◆ **WHAT TO DO**: Each entry must be duplicated precisely, with nothing left out.

▶

Values from experiment

formula	resistivity (lab-measured) [μΩ cm]
Cu (373 K)	2.22
Yb (293 K)	29
Na (bcc, 293 K)	4.69
Ce (residual resistivity subtracted, 273.15 K)	79
La (electrical conductivity, 273 K)	58.8
Al (polycrystal, hard drawn, electrical conductor grade)	2.83
TiB2 (ceramic, hot pressed, about 98% dense)	15.15
TaBe12 (tetragonal)	43.5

Experimental results

| formula | magnetic order, lab-measured |
|---|---|
| UAs0.75S0.25 (in fields below 3 kOe) | antiferromagnetic |
| YTiO3 | ferromagnetic |
| YNiO3 (low-temperature insulating phase) | antiferromagnetic |
| Fe2TeO6 (P42/mnm, trirutile) | antiferromagnetic |
| PrB6 | antiferromagnetic |
| TmMn2Ge2 | antiferromagnetic |
| La0.5Ca0.5MnO3 (CE type, charge ordered, low-temperature state) | antiferromagnetic |
| Gd2PdGe3 (AlB2-derived hexagonal) | antiferromagnetic |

◀

◆ **RESULT OF THE EXERCISE**:
Values from experiment

formula	resistivity (lab-measured) [μΩ cm]
Cu (373 K)	2.22
Yb (293 K)	29
Na (bcc, 293 K)	4.69
Ce (residual resistivity subtracted, 273.15 K)	79
La (electrical conductivity, 273 K)	58.8
Al (polycrystal, hard drawn, electrical conductor grade)	2.83
TiB2 (ceramic, hot pressed, about 98% dense)	15.15
TaBe12 (tetragonal)	43.5

Experimental results

| formula | magnetic order, lab-measured |
|---|---|
| UAs0.75S0.25 (in fields below 3 kOe) | antiferromagnetic |
| YTiO3 | ferromagnetic |
| YNiO3 (low-temperature insulating phase) | antiferromagnetic |
| Fe2TeO6 (P42/mnm, trirutile) | antiferromagnetic |
| PrB6 | antiferromagnetic |
| TmMn2Ge2 | antiferromagnetic |
| La0.5Ca0.5MnO3 (CE type, charge ordered, low-temperature state) | antiferromagnetic |
| Gd2PdGe3 (AlB2-derived hexagonal) | antiferromagnetic |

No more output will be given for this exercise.